WHAT THE TASK ASKS: Set every entry down again exactly, omitting none.

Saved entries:
........
Predictions of a model fitted to DFT for possibly hypothetical materials (not calculations):

Compound	Theory	Remark	φ_Bn [eV]
monolayer PbI2 contacted by ZrSiSe	ML-r2SCAN+rVV10 with HSE06 band edges	this method failed a lab check	0.70
monolayer ZrNCl on Ni(110)	ML-r2SCAN+rVV10 with HSE06 band edges	this method failed a lab check	0.00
{"compound": "Ni6Pd2Pt", "space_group": "P42/mnm", "system": "(110) surface", "method": "ML-r²SCAN", "surface energy per unit area [J m-2]": 1.92}
{"compound": "Ca10Pt7Si3", "space_group": "P63/mcm", "system": "(10-10) surface", "method": "ML-r²SCAN", "surface energy per unit area [J m-2]": 0.86}
{"compound": "CeCr4P4", "space_group": "P42/n", "system": "(001) surface", "method": "ML-r²SCAN", "surface energy per unit area [J m-2]": 1.30}
{"compound": "BiPO4(11-1) slab", "space_group": "C2/c", "method": "ML-r²SCAN", "surface energy per unit area [J m-2]": 0.52}
{"compound": "Ba3Ti2O7", "space_group": "P21/c", "system": "(11-2) surface", "method": "ML-r²SCAN+rVV10", "surface energy per unit area [J m-2]": 0.95}
{"compound": "Fe4Ni15Si", "space_group": "P4/mmm", "system": "(112) surface", "method": "ML-r²SCAN", "surface energy per unit area [J m-2]": 2.33}
{"compound": "Sr2Cu2Cd2S5(31-1) slab", "space_group": "C2/m", "method": "ML-r²SCAN+rVV10", "surface energy per unit area [J m-2]": 0.58}
{"compound": "CuInSe2(11-20) slab", "space_group": "R3m", "method": "ML-r²SCAN", "surface energy per unit area [J m-2]": 0.33}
........
TASK SOLUTION:
Predictions of a model fitted to DFT for possibly hypothetical materials (not calculations):

Compound	Theory	Remark	φ_Bn [eV]
monolayer PbI2 contacted by ZrSiSe	ML-r2SCAN+rVV10 with HSE06 band edges	this method failed a lab check	0.70
monolayer ZrNCl on Ni(110)	ML-r2SCAN+rVV10 with HSE06 band edges	this method failed a lab check	0.00
{"compound": "Ni6Pd2Pt", "space_group": "P42/mnm", "system": "(110) surface", "method": "ML-r²SCAN", "surface energy per unit area [J m-2]": 1.92}
{"compound": "Ca10Pt7Si3", "space_group": "P63/mcm", "system": "(10-10) surface", "method": "ML-r²SCAN", "surface energy per unit area [J m-2]": 0.86}
{"compound": "CeCr4P4", "space_group": "P42/n", "system": "(001) surface", "method": "ML-r²SCAN", "surface energy per unit area [J m-2]": 1.30}
{"compound": "BiPO4(11-1) slab", "space_group": "C2/c", "method": "ML-r²SCAN", "surface energy per unit area [J m-2]": 0.52}
{"compound": "Ba3Ti2O7", "space_group": "P21/c", "system": "(11-2) surface", "method": "ML-r²SCAN+rVV10", "surface energy per unit area [J m-2]": 0.95}
{"compound": "Fe4Ni15Si", "space_group": "P4/mmm", "system": "(112) surface", "method": "ML-r²SCAN", "surface energy per unit area [J m-2]": 2.33}
{"compound": "Sr2Cu2Cd2S5(31-1) slab", "space_group": "C2/m", "method": "ML-r²SCAN+rVV10", "surface energy per unit area [J m-2]": 0.58}
{"compound": "CuInSe2(11-20) slab", "space_group": "R3m", "method": "ML-r²SCAN", "surface energy per unit area [J m-2]": 0.33}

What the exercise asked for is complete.